◆ Required work
Where does the string "geometry" occur in the records below? Copy every line that holds it.

[Items listed in a dataset]
= Beginning of Section =

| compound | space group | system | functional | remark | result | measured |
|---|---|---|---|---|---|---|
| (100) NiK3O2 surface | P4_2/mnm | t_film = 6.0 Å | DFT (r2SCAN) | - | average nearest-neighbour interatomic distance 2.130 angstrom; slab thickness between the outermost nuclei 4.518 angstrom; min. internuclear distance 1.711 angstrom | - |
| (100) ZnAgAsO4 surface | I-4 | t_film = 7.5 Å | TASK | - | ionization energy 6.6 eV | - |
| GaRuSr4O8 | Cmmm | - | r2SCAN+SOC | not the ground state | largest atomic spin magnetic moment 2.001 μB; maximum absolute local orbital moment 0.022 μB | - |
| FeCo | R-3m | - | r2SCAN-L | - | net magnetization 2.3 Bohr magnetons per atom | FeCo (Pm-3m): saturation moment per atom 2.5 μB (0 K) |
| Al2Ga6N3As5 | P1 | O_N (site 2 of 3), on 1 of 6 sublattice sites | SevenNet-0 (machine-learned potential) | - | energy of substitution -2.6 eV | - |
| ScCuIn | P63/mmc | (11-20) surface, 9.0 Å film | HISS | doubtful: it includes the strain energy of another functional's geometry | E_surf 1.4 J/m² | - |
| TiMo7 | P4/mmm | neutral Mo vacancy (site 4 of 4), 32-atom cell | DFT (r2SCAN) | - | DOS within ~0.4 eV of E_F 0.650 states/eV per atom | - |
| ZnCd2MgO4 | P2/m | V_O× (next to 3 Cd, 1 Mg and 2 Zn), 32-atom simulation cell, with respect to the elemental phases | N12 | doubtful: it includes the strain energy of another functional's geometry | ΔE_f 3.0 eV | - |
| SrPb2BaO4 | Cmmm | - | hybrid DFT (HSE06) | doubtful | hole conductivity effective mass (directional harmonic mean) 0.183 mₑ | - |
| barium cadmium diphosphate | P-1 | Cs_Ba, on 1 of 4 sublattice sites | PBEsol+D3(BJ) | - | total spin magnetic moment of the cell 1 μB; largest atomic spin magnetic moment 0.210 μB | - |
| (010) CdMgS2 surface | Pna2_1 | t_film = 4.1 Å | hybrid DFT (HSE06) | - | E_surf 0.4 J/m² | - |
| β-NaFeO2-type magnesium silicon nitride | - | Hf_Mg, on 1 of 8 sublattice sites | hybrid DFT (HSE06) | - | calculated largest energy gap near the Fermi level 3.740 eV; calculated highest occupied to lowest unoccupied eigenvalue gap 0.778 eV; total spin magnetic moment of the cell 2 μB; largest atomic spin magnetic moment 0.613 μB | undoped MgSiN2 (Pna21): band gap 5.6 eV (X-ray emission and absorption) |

= End of Section =

◆ Task solution
| ScCuIn | P63/mmc | (11-20) surface, 9.0 Å film | HISS | doubtful: it includes the strain energy of another functional's geometry | E_surf 1.4 J/m² | - |
| ZnCd2MgO4 | P2/m | V_O× (next to 3 Cd, 1 Mg and 2 Zn), 32-atom simulation cell, with respect to the elemental phases | N12 | doubtful: it includes the strain energy of another functional's geometry | ΔE_f 3.0 eV | - |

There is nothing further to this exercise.